What you need to do:
Repeat the stretch of entries below from the line with "O 2.148 8.935 15.054" through the line with "O 5.29 4.336 16.407". Include both ends and add nothing.
BEGIN
Si 5.82 3.424 5.854
O 1.711 3.65 5.85
Si 5.43 6.338 5.926
Si 7.099 0.85 6.151
Si 2.645 7.499 6.172
O 8.898 7.745 6.209
Si 7.484 8.54 6.162
Si 2.865 2.581 6.287
O 9.919 5.189 6.269
Si 1.023 4.974 6.461
Si 1.762 10.338 6.521
O 0.201 0.15 6.85
O 5.765 0.5 7.05
Si 9.241 6.435 7.099
O 8.332 1.097 7.17
O 6.34 3.605 7.395
O 5.428 6.012 7.541
O 7.07 8.876 7.71
O 7.943 5.783 7.79
O 2.886 7.628 7.777
O 3.097 2.569 7.886
Si 9.657 0.679 7.981
O 2.472 10.2 7.965
O 1.308 4.886 8.063
Si 6.574 5.019 8.177
O 10.321 6.966 8.22
Si 6.027 9.979 8.301
Si 3.154 8.936 8.698
O 10.076 2.051 8.775
O 4.735 9.194 8.829
O 9.613 10.019 9.053
Si 0.56 5.798 9.174
Si 3.188 2.881 9.487
O 6.7 0.031 9.611
O 6.3 4.638 9.713
O 4.716 2.361 9.797
Si 0.178 2.807 10.045
O 1.757 2.379 10.099
O 10.462 4.519 10.068
O 2.641 8.818 10.219
O 1.191 6.712 10.342
Si 5.967 3.21 10.476
O 3.254 4.278 10.458
Nd 8.226 9.135 10.473
O 7.367 2.46 10.596
Si 1.595 8.102 11.167
O 9.879 2.385 11.367
O 8.626 6.978 11.642
O 0.376 8.949 11.702
Si 8.366 1.905 11.774
O 5.347 3.614 11.946
O 8.366 0.306 11.971
Si 3.819 4.155 12.003
O 2.174 7.461 12.543
Nd 0.059 5.78 12.607
O 3.959 5.612 12.72
O 1.875 0.407 13.033
O 2.939 3.148 12.986
Si 8.2 7.516 13.115
O 7.749 2.389 13.17
O 7.061 8.682 13.16
O 9.881 4.084 13.579
Si 3.106 6.689 13.636
Ga 0.517 9.51 13.572
Si 2.323 1.747 13.758
O 9.674 7.787 13.838
O 7.391 6.328 13.9
Nd 7.566 0.318 14.328
O 4.081 7.798 14.326
O 9.832 0.089 14.434
O 3.709 1.28 14.582
O 2.16 5.836 14.593
Nd 8.029 4.076 14.771
O 1.349 2.276 14.941
Hf 6.057 7.456 15.027
O 1.702 9.171 15.133
Hf 3.604 9.865 15.175
O 6.194 2.25 15.484
Nd 4.319 3.54 15.509
Ga 10.396 1.383 15.637
O 5.577 9.545 15.566
O 5.838 5.385 15.66
O 9.484 5.801 15.666
O 7.851 8.383 15.663
O 8.767 2.138 15.925
Si 9.02 7.285 16.09
O 10.402 7.844 16.738
Nd 1.147 5.65 16.75
O 2.808 4.042 17.136
O 5.673 7.437 17.07
O 3.089 10.301 17.052
O 0.246 0.413 17.208
Hf 6.977 2.111 17.307
O 2.537 7.452 17.316
O 7.956 0.217 17.389
O 7.906 4.045 17.41
Hf 1.266 9.186 17.369
O 8.144 6.946 17.502
Hf 6.425 5.545 17.714
Hf 6.434 9.299 17.678
O 5.37 3.558 17.754
O 5.514 0.692 17.935
O 10.146 5.591 18.732
Hf 9.372 0.515 18.836
O 10.189 2.338 18.814
Hf 3.831 0.251 18.931
Hf 3.664 3.99 18.894
O 4.845 5.748 18.923
O 10.21 9.107 18.927
Hf 3.616 7.343 18.954
O 4.867 8.967 18.986
Hf 9.073 3.916 19.104
Hf 9.179 7.365 19.162
O 3.054 2.086 19.328
O 7.705 2.128 19.327
O 7.622 8.936 19.325
O 2.333 9.196 19.288
O 2.381 5.61 19.353
O 7.595 5.593 19.454
O 0.552 0.37 20.947
O 5.803 0.368 20.949
O 0.55 7.356 20.946
O 5.801 7.358 20.944
O 0.548 3.858 20.957
O 5.799 3.857 20.951
O 3.076 0.361 21.138
O 8.326 0.364 21.145
O 3.072 7.354 21.135
O 8.323 7.362 21.142
O 3.073 3.857 21.151
O 8.324 3.861 21.154
Hf 1.956 2.108 21.437
Hf 7.208 2.111 21.439
Hf 1.956 5.605 21.436
Hf 7.208 5.61 21.433
Hf 1.96 9.108 21.424
Hf 7.211 9.112 21.432
Hf 4.542 0.357 22.528
Hf 9.796 0.361 22.532
Hf 4.544 3.855 22.534
Hf 9.792 3.86 22.54
Hf 4.541 7.355 22.523
Hf 9.792 7.361 22.529
O 0.584 2.107 22.911
O 5.832 2.109 22.908
O 0.583 5.612 22.908
O 5.832 5.609 22.9
O 0.584 9.112 22.891
O 3.393 9.105 22.949
O 5.832 9.109 22.896
O 3.393 2.103 22.963
O 8.644 2.11 22.967
O 3.394 5.61 22.96
O 8.643 5.616 22.962
O 8.645 9.111 22.96

A slab (Ga2Hf24Nd6O108Si24), relaxed in r2SCAN:
164
Lattice="10.5 0 0 0 10.5 0 0 0 29" pbc="T T F"
O 0.84 8.941 5.085
O 9.098 7.178 5.327
O 3.725 9.862 5.348
O 5.346 7.885 5.404
O 6.382 10.398 5.539
O 8.989 4.465 5.589
O 1.665 0.791 5.652
O 8.192 1.866 5.744
O 2.261 3.598 5.816
O 4.191 5.452 5.78
O 6.791 5.821 5.805
Si 2.143 9.735 5.789
Si 9.937 8.491 5.864
Si 5.168 9.394 5.972
O 8.937 9.77 5.953
Si 8.383 5.905 6.074
Si 5.375 6.476 6.202
Si 7.77 0.373 6.253
Si 1.586 2.216 6.414
Si 9.028 3.075 6.441
O 0.037 2.566 6.62
Si 2.922 4.879 6.608
O 1.899 6.135 6.847
O 2.336 8.826 7.15
O 10.449 7.977 7.318
Si 1.474 7.513 7.627
O 5.347 9.317 7.6
O 8.534 5.994 7.699
O 7.542 0.557 7.848
O 2.355 1.893 7.8
O 5.153 6.781 7.8
O 8.458 3.424 7.939
O 3.437 4.273 8.039
Si 5.214 8.133 8.715
Si 8.52 4.809 8.809
Si 2.932 2.97 8.854
O 1.737 7.219 9.179
Si 7.907 0.83 9.4
O 6.676 7.963 9.437
O 4.341 2.427 9.456
O 9.54 0.834 9.687
O 7.156 4.927 9.729
O 3.951 8.479 9.673
O 1.412 9.744 9.697
O 6.98 2.051 9.912
O 9.702 5.016 9.898
Si 2.358 8.448 10.04
O 1.868 3.113 10.051
O 9.455 8.771 10.068
Si 7.842 8.649 10.359
Si 10.435 10.09 10.368
O 7.343 10.174 10.376
Si 5.476 2.166 10.561
O 4.927 0.85 11.338
Si 6.664 4.799 11.284
O 5.693 3.513 11.487
Si 9.641 4.897 11.521
Si 1.696 3.494 11.62
O 2.141 8.067 11.598
O 2.348 4.947 11.803
O 7.758 7.905 11.773
O 0.013 3.552 11.864
O 5.906 6.107 11.88
O 0.332 10.437 11.898
O 8.123 4.657 12.108
O 5.244 8.692 12.296
O 10.259 6.113 12.375
Ga 1.606 6.459 12.366
Si 6.373 7.537 12.546
Si 5.107 10.324 12.606
O 2.085 2.431 12.736
O 6.562 0.255 13.115
Nd 10.172 1.571 13.45
O 3.819 0.002 13.58
Nd 1.791 9.384 13.641
O 9.086 10.086 13.882
O 1.956 7.012 14.066
O 6.848 7.383 14.078
Si 7.657 0.129 14.31
O 7.965 1.756 14.566
O 6.374 4.501 14.649
O 1.187 0.701 14.807
Nd 8.5 5.8 14.79
Nd 2.898 2.242 14.916
O 3.354 4.572 15.143
O 0.758 3.824 15.439
O 6.895 9.951 15.525
Ga 4.975 5.294 15.611
Hf 1.704 5.676 15.571
Hf 6.824 2.882 15.768
O 10.408 6.78 15.838
O 4.712 7.082 15.874
O 4.871 2.217 16.123
Hf 6.357 8.107 16.083
O 8.555 3.909 16.175
O 7.521 6.637 16.653
Hf 10.203 3.328 17.166
O 5.625 4.448 17.185
O 2.233 6.351 17.326
O 9.336 1.565 17.64
O 1.319 1.957 17.667
O 6.896 1.978 17.656
Hf 0.164 7.447 17.728
O 1.328 9.049 17.652
O 9.298 8.995 17.797
O 0.142 5.152 17.907
O 6.302 8.855 17.945
Hf 0.137 0.085 18.242
Hf 5.077 2.664 18.202
O 3.454 3.781 18.808
Nd 6.706 5.663 18.789
O 3.971 1.106 18.89
O 8.919 3.676 19.154
Hf 2.707 5.653 19.185
O 4.239 6.766 19.246
O 8.95 6.879 19.166
Hf 7.998 1.817 19.317
Hf 7.902 8.964 19.325
Hf 2.306 2.099 19.411
Nd 4.567 9.091 19.418
O 9.142 0.136 19.699
O 6.319 3.432 19.771
Hf 9.943 5.259 19.775
O 1.063 6.805 19.777
O 6.587 0.116 19.905
O 1.31 0.391 19.88
O 1.164 3.858 19.982
O 6.535 7.557 20.032
O 7.905 1.977 21.545
O 7.909 5.463 21.545
O 7.903 8.965 21.544
O 2.657 1.966 21.553
O 2.659 5.472 21.552
O 2.655 8.969 21.553
O 0.131 1.971 21.739
O 5.379 1.971 21.74
O 0.134 5.471 21.744
O 5.382 5.469 21.738
O 0.129 8.97 21.739
O 5.378 8.971 21.74
Hf 1.248 0.22 22.035
Hf 6.495 0.22 22.028
Hf 1.251 3.72 22.035
Hf 6.502 3.72 22.03
Hf 1.25 7.221 22.037
Hf 6.498 7.22 22.027
Hf 3.917 1.968 23.135
Hf 9.164 1.969 23.129
Hf 3.919 5.468 23.133
Hf 9.163 5.467 23.131
Hf 3.913 8.968 23.136
Hf 9.162 8.968 23.128
O 2.622 0.218 23.507
O 7.872 0.221 23.493
O 2.628 3.721 23.505
O 7.875 3.722 23.506
O 2.625 7.221 23.509
O 7.873 7.217 23.497
O 5.065 0.22 23.56
O 10.312 0.219 23.557
O 5.069 3.719 23.558
O 10.316 3.718 23.559
O 5.067 7.218 23.556
O 10.314 7.221 23.561

A slab (Ga2Hf24Nd6O108Si24), relaxed in r2SCAN:
164
Lattice="10.5 0 0 0 10.5 0 0 0 29" pbc="T T F"
O 9.739 0.756 5.083
O 1.187 9.284 5.213
O 9.006 8.667 5.411
O 8.738 3.546 5.51
O 8.251 6.157 5.495
Si 10.173 9.781 5.67
O 3.973 8.956 5.812
O 6.047 0.08 5.928
O 2.245 6.961 5.87
Si 9.345 2.083 5.994
O 5.645 2.652 6.02
O 3.972 4.904 6.019
O 6.487 8.022 6.082
Si 2.411 8.58 6.085
Si 8.047 7.609 6.208
Si 8.325 4.835 6.432
O 3.032 2.526 6.538
Si 5.438 9.182 6.488
Si 6.451 1.424 6.732
O 0.265 2.458 6.66
Si 4.377 3.445 6.652
Si 2.793 5.747 6.798
O 8.058 1.578 6.854
Si 1.647 2.975 7.293
O 1.712 4.614 7.27
O 6.914 4.845 7.279
O 10.213 9.863 7.291
O 9.506 5.06 7.545
O 2.159 9.079 7.621
O 8.411 7.379 7.817
O 3.34 6.514 8.111
O 5.422 9.258 8.131
O 4.755 3.789 8.212
O 0.404 7.352 8.214
Si 0.667 8.96 8.235
O 5.941 1.275 8.265
Si 9.608 6.411 8.443
O 1.731 2.239 8.722
Si 6.05 4.673 8.66
Si 5.246 0.037 9.098
O 3.663 0.2 9.433
O 5.279 5.799 9.53
Si 3.638 5.797 9.615
O 0.937 9.816 9.639
O 7.186 4.044 9.672
O 2.926 4.318 9.946
O 9.304 6.298 9.991
Si 1.891 3.044 10.158
Si 2.322 0.007 10.326
O 5.985 10.271 10.502
O 0.586 3.568 10.896
O 3.226 6.721 10.889
O 7.921 8.477 10.941
O 8.489 0.574 11.021
O 2.086 1.545 10.964
Si 8.442 6.971 11.211
Si 7.313 4.304 11.292
Si 7.37 9.984 11.31
O 7.252 5.932 11.506
O 2.473 9.554 11.605
O 5.941 3.641 11.837
Nd 10.07 1.829 11.986
O 8.63 3.784 12.124
O 9.51 6.962 12.412
Si 3.396 6.616 12.532
O 4.013 5.157 12.868
Nd 0.528 8.736 12.85
O 6.824 10.004 12.893
Si 5.216 4.121 13.209
O 1.855 6.593 13.218
O 4.122 7.872 13.221
O 1.271 0.584 13.498
O 9.349 10.012 13.492
Nd 3.69 10.087 13.53
Nd 10.031 5.025 13.68
O 4.694 2.81 13.97
O 6.383 4.982 13.982
O 0.495 2.949 14.104
Si 7.891 10.119 14.142
Si 1.105 1.587 14.767
O 10.41 7.345 14.823
O 7.821 1.041 14.922
Ga 1.786 7.149 15.055
O 2.148 8.935 15.054
O 7.689 8.854 15.21
O 5.119 10.352 15.308
O 8.588 3.941 15.541
O 2.515 1.407 15.61
Hf 6.92 5.25 15.809
O 0.043 1.143 15.983
Ga 9.213 8.059 16.028
Nd 4.762 2.131 16.067
O 1.917 5.706 16.08
Hf 8.699 2.118 16.325
O 5.29 4.336 16.407
Hf 5.635 8.83 16.429
O 5.723 6.812 16.475
O 8.537 6.433 16.601
Nd 1.72 10.183 17.123
O 6.871 2.23 17.163
O 10.239 8.881 17.381
O 3.868 9.068 17.545
O 6.92 9.392 17.718
O 3.358 3.776 17.842
O 0.013 3.958 17.797
Hf 1.758 5.108 17.918
O 7.105 4.704 18.08
Hf 4.981 5.377 18.132
Hf 9.023 5.442 18.348
O 8.922 1.883 18.513
O 3.208 6.37 18.61
O 0.374 6.419 18.671
O 1.722 1.539 18.944
O 5.125 1.756 19.009
Hf 6.91 2.82 19.061
O 5.56 7.069 19.155
Hf 10.317 8.253 19.341
Hf 0.035 2.689 19.398
O 8.538 7.057 19.373
Hf 3.751 8.201 19.35
Hf 7.024 8.484 19.441
Hf 3.422 2.618 19.465
O 1.759 9.031 19.576
O 5.205 4.166 19.805
O 1.715 4.038 19.893
O 8.84 4.065 19.901
O 8.803 9.508 19.924
O 5.248 9.444 19.968
O 3.512 2.925 21.523
O 7 2.922 21.526
O 10.487 2.924 21.52
O 0.002 8.175 21.518
O 3.521 8.176 21.515
O 7.011 8.173 21.521
O 0.002 0.202 21.711
O 3.507 0.203 21.709
O 7.005 0.203 21.718
O 0.004 5.45 21.718
O 3.509 5.451 21.719
O 7.005 5.453 21.724
Hf 1.754 4.344 22.003
Hf 5.257 4.338 22.012
Hf 8.751 4.337 22.009
Hf 1.756 9.593 21.995
Hf 5.258 9.589 21.999
Hf 8.753 9.588 22.002
Hf 3.504 1.674 23.104
Hf 7.001 1.675 23.111
Hf 10.499 1.675 23.103
Hf 0.008 6.927 23.104
Hf 3.512 6.929 23.103
Hf 7.01 6.929 23.11
O 1.752 0.534 23.521
O 5.249 0.529 23.527
O 8.754 0.529 23.529
O 1.746 2.974 23.47
O 5.251 2.972 23.488
O 8.745 2.972 23.487
O 1.758 5.787 23.527
O 5.257 5.783 23.535
O 8.761 5.782 23.533
O 1.762 8.227 23.467
O 5.262 8.225 23.479
O 8.758 8.224 23.481

A slab (Ga2Hf24Nd6O108Si24), relaxed in r2SCAN:
164
Lattice="10.5 0 0 0 10.5 0 0 0 29" pbc="T T F"
O 8.508 2.124 5.25
O 0.157 7.94 5.218
O 2.84 7.321 5.3
O 8 7.351 5.261
O 0.565 1.267 5.404
O 2.162 9.77 5.414
O 5.884 2.443 5.489
O 5.411 6.386 5.465
O 3.276 1.653 5.621
O 7.429 4.682 5.618
O 9.048 9.944 5.616
Si 1.643 8.293 5.797
Si 9.534 1 5.883
Si 7.337 3.072 5.923
Si 6.974 6.236 5.936
Si 9.2 8.319 5.867
Si 1.981 0.748 6.03
Si 3.934 6.487 6.159
Si 4.66 1.943 6.439
O 3.195 5.057 6.384
O 4.979 0.571 7.255
O 1.437 8.235 7.394
O 9.583 1.3 7.486
O 7.467 2.858 7.532
O 4.41 3.12 7.529
O 7.012 6.582 7.538
O 9.196 7.953 7.47
O 4.149 7.168 7.601
O 1.915 0.639 7.675
Si 3.121 4.091 7.672
O 1.792 3.168 7.804
O 7.395 0.229 8.102
Si 8.22 1.629 8.29
Si 5.835 0.018 8.508
Si 8.152 7.243 8.498
O 5.375 9.032 8.731
Si 1.863 1.843 8.767
O 3.853 4.883 8.889
Si 1.434 7.827 8.982
Si 4.387 7.814 9.033
Nd 6.257 4.678 9.216
O 1.296 6.188 9.202
O 8.266 5.831 9.304
O 2.956 8.22 9.616
O 7.765 8.338 9.599
O 0.597 1.803 9.747
O 3.154 1.76 9.652
O 8.568 2.425 9.661
O 5.531 0.957 9.842
O 0.575 8.712 9.974
O 5.134 6.886 10.143
Si 10.008 2.752 10.472
O 0.039 4.281 10.521
Si 4.147 1.181 10.749
Si 1.286 5.374 10.664
O 2.517 4.295 11.048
END
Output of the exercise:
O 2.148 8.935 15.054
O 7.689 8.854 15.21
O 5.119 10.352 15.308
O 8.588 3.941 15.541
O 2.515 1.407 15.61
Hf 6.92 5.25 15.809
O 0.043 1.143 15.983
Ga 9.213 8.059 16.028
Nd 4.762 2.131 16.067
O 1.917 5.706 16.08
Hf 8.699 2.118 16.325
O 5.29 4.336 16.407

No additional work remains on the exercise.